Below are the records; collect from them each line containing the string "structures".

----- Data in this exercise

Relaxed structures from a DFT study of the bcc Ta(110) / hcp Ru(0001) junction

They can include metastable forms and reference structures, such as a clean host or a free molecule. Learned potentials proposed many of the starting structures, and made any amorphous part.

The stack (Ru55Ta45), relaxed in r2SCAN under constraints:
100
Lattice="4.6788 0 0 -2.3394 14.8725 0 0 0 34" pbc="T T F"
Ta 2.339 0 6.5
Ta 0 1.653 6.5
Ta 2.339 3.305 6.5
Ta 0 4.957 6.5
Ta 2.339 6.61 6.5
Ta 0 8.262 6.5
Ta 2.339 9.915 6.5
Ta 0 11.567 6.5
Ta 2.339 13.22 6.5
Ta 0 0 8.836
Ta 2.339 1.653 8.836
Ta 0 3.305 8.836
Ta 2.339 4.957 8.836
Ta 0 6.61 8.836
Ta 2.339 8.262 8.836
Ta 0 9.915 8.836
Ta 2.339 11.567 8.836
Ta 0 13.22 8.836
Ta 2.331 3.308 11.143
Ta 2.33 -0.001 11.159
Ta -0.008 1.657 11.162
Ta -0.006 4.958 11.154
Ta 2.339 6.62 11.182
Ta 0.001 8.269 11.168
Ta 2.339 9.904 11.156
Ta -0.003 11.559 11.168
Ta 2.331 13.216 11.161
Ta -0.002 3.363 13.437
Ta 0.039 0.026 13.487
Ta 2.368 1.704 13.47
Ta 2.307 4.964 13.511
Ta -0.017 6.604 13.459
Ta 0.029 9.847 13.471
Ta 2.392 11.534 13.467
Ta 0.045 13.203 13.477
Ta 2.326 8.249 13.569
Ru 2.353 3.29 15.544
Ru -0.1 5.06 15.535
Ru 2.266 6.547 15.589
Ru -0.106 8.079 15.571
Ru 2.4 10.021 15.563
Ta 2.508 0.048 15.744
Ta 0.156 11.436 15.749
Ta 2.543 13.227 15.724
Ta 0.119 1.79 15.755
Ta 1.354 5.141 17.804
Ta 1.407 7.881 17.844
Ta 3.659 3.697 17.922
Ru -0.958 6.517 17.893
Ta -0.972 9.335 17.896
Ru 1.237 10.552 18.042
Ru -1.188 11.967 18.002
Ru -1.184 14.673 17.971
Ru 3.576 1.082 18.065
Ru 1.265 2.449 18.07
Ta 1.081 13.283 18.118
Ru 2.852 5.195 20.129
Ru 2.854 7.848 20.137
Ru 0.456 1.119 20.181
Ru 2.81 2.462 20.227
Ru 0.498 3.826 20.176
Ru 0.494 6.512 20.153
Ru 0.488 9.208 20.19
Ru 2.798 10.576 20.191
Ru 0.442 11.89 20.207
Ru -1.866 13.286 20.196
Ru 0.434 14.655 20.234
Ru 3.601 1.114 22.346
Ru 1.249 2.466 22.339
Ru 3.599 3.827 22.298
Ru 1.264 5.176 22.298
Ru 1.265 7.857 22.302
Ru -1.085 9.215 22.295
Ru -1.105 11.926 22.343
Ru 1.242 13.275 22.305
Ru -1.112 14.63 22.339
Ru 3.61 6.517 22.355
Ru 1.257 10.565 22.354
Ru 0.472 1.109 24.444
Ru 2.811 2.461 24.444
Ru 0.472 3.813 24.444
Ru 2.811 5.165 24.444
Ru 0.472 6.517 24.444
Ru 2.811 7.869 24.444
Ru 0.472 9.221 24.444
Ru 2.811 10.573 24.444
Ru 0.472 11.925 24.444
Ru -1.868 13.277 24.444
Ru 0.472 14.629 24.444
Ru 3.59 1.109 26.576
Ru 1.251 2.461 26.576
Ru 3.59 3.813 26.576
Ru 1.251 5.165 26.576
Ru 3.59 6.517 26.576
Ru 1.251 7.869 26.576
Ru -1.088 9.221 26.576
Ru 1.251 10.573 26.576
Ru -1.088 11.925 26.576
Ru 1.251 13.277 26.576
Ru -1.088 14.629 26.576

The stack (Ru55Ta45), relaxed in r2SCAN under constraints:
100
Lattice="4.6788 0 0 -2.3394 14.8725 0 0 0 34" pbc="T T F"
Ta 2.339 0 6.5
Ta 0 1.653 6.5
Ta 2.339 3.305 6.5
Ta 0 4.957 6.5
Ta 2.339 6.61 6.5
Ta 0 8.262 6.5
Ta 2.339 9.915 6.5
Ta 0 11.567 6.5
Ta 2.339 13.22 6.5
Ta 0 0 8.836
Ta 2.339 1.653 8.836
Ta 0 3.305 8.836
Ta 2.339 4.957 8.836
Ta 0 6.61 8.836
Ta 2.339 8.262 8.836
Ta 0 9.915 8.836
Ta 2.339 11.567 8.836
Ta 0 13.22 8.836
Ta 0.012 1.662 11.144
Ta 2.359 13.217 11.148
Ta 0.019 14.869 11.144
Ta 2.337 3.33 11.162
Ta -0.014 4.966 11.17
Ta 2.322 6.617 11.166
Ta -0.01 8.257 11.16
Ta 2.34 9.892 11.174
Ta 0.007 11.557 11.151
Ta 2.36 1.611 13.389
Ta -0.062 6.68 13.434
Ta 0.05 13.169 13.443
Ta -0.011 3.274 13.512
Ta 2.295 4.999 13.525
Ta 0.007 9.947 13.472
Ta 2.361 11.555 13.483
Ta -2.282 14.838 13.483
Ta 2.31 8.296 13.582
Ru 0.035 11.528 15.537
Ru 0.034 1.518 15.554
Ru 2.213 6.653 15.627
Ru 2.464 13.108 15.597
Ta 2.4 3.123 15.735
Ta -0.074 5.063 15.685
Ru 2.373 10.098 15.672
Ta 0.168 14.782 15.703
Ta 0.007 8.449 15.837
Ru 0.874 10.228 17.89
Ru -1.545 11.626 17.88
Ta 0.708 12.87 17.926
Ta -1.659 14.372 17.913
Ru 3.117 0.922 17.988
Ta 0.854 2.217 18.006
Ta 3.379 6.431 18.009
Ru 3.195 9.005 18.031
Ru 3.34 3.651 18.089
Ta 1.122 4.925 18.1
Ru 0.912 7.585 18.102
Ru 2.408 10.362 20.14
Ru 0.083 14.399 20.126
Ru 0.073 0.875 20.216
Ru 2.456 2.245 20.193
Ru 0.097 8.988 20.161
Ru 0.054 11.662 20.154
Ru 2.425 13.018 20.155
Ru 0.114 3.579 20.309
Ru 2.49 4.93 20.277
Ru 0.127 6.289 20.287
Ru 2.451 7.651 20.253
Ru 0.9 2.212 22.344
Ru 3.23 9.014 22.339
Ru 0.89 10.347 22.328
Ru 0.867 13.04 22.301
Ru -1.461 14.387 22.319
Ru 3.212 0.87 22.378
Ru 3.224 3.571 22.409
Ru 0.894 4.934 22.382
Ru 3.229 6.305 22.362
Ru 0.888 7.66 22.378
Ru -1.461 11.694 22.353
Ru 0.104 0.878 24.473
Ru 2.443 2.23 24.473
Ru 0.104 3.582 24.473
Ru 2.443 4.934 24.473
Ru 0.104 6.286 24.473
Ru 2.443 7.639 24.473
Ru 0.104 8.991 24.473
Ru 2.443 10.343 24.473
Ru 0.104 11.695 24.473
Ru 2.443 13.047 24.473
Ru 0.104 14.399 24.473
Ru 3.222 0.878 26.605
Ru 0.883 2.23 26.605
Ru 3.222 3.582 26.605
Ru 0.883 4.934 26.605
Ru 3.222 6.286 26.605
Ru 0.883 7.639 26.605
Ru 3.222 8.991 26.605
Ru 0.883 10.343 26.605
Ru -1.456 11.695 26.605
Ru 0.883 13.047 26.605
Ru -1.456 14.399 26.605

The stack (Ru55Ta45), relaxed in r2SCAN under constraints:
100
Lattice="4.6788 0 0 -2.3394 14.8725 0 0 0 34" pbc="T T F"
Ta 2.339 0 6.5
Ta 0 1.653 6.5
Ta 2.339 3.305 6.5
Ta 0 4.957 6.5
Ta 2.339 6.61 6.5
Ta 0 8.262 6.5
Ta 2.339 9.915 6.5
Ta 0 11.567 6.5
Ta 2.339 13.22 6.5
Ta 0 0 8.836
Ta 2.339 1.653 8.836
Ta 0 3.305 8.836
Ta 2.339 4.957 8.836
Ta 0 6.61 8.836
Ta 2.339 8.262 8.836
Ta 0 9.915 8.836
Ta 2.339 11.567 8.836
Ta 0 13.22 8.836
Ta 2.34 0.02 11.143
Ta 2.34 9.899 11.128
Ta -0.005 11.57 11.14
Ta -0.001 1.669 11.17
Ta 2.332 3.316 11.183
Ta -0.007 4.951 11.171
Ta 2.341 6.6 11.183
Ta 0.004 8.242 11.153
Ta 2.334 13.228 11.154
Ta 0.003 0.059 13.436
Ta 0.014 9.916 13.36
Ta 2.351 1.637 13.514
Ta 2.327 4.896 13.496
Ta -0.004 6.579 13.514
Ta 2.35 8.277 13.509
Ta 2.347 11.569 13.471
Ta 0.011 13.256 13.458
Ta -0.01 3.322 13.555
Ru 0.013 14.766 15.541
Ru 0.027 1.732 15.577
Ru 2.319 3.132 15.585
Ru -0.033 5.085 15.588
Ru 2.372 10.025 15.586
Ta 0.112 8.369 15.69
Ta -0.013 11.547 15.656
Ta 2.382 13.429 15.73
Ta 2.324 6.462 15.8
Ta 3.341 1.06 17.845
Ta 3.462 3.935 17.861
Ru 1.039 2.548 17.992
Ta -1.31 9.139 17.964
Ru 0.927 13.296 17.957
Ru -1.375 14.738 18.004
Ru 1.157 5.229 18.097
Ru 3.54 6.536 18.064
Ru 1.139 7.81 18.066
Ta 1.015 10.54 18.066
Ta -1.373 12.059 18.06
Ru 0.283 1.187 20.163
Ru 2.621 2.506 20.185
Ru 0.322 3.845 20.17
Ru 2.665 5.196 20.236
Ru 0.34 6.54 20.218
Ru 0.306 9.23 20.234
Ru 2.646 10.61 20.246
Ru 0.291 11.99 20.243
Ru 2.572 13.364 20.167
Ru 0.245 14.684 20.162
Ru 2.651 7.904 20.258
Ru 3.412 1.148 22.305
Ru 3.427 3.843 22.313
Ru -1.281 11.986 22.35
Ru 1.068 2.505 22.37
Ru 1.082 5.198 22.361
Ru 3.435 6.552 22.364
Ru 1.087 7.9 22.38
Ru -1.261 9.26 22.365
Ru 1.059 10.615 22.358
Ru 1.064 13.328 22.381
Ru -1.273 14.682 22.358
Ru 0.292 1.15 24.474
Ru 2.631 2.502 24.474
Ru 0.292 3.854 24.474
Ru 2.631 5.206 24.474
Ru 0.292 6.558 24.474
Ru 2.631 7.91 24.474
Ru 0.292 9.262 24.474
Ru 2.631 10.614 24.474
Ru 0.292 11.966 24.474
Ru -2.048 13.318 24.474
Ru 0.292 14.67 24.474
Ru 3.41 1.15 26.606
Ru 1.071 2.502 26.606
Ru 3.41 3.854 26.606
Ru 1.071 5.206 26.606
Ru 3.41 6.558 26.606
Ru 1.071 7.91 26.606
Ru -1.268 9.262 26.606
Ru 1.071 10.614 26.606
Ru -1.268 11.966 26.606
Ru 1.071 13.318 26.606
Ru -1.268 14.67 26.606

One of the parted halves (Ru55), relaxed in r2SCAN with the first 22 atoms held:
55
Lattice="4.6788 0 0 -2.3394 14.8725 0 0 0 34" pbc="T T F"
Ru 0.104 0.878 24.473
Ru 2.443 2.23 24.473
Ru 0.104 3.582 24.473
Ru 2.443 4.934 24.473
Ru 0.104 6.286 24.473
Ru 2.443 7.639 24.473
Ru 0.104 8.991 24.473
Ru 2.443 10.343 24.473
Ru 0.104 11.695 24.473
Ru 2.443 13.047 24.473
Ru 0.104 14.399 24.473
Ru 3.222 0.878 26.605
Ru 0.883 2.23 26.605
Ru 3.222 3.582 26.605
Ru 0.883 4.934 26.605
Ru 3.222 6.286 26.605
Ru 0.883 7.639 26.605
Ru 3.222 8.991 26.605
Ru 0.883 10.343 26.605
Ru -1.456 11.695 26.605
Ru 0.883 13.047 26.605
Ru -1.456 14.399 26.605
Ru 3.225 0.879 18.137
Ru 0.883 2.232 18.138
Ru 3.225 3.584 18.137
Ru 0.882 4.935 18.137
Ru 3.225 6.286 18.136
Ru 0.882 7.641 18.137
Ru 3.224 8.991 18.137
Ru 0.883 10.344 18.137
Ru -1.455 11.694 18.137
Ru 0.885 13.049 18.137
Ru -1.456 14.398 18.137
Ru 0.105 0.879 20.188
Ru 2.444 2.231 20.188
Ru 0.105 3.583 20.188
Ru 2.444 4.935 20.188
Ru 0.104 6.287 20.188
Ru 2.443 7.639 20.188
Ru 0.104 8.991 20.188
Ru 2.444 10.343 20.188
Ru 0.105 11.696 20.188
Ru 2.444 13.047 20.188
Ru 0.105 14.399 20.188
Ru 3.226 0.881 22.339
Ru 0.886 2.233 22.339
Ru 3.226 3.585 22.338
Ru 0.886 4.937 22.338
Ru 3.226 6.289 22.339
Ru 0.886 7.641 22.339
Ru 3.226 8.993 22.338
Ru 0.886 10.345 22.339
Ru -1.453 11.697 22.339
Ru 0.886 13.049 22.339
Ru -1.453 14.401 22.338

----------

### Answer to this task
Relaxed structures from a DFT study of the bcc Ta(110) / hcp Ru(0001) junction
They can include metastable forms and reference structures, such as a clean host or a free molecule. Learned potentials proposed many of the starting structures, and made any amorphous part.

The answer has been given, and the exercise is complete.